:: Aim of the exercise ::
Lines to return, exactly: from the line with "Ba2As1.27Sb0.73S5: 27.5 42.0 30.5" to the line with "Approximate values from" in the entries below, both included.

Dataset entries:
═══

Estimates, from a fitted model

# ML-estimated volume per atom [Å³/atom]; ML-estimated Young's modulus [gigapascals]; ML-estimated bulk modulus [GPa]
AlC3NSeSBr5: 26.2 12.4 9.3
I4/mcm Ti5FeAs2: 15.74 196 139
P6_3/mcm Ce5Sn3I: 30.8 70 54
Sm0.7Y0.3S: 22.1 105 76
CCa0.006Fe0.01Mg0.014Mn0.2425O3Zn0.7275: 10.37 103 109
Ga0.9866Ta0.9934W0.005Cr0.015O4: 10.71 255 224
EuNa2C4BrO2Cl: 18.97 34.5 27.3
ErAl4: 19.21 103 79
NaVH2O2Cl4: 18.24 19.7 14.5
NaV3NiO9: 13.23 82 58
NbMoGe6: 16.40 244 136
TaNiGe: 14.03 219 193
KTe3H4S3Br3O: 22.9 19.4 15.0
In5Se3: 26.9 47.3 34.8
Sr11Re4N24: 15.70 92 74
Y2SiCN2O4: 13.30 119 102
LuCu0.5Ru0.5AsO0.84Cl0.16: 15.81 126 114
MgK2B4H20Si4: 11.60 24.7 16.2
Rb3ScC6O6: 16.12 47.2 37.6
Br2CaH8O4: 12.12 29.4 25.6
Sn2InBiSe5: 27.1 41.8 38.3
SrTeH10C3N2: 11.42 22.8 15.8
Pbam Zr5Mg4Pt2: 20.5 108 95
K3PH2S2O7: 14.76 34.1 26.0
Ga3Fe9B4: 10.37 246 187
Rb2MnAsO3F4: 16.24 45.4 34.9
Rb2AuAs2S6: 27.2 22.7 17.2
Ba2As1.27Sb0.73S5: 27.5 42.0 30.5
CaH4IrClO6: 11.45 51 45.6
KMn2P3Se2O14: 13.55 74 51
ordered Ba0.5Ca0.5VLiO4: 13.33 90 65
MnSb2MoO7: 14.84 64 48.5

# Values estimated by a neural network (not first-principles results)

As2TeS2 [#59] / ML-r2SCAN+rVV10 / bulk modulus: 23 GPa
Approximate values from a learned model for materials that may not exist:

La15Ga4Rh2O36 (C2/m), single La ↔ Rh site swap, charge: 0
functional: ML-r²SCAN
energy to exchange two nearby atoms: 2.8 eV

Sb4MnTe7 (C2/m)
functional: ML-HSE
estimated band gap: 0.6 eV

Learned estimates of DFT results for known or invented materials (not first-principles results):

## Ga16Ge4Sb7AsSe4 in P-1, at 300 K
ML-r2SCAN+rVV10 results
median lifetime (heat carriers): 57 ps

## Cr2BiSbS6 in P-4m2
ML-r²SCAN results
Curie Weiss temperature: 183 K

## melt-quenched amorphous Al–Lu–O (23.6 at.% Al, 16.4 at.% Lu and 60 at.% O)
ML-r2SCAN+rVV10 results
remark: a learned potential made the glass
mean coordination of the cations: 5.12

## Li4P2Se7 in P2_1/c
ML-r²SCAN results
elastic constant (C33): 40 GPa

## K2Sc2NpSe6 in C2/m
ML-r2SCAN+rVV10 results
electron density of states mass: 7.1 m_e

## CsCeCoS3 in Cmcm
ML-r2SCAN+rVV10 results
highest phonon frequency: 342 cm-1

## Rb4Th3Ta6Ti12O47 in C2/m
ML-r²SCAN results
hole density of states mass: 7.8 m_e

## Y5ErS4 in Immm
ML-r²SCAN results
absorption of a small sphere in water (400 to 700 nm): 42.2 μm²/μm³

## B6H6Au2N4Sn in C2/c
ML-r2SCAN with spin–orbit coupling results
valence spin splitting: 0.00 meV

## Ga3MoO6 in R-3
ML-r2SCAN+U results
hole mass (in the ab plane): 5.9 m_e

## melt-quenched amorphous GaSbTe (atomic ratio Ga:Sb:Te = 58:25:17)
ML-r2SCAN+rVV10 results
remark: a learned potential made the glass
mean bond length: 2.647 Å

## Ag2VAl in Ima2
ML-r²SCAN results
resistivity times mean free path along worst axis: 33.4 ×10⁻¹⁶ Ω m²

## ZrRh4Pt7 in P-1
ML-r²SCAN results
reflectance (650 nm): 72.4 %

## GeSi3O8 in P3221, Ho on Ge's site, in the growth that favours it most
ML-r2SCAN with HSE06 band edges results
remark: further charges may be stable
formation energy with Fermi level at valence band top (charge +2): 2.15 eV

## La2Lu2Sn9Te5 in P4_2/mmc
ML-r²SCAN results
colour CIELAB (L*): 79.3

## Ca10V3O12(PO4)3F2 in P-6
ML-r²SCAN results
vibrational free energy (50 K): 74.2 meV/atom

═══

:: Completed exercise ::
Ba2As1.27Sb0.73S5: 27.5 42.0 30.5
CaH4IrClO6: 11.45 51 45.6
KMn2P3Se2O14: 13.55 74 51
ordered Ba0.5Ca0.5VLiO4: 13.33 90 65
MnSb2MoO7: 14.84 64 48.5

# Values estimated by a neural network (not first-principles results)

As2TeS2 [#59] / ML-r2SCAN+rVV10 / bulk modulus: 23 GPa
Approximate values from a learned model for materials that may not exist:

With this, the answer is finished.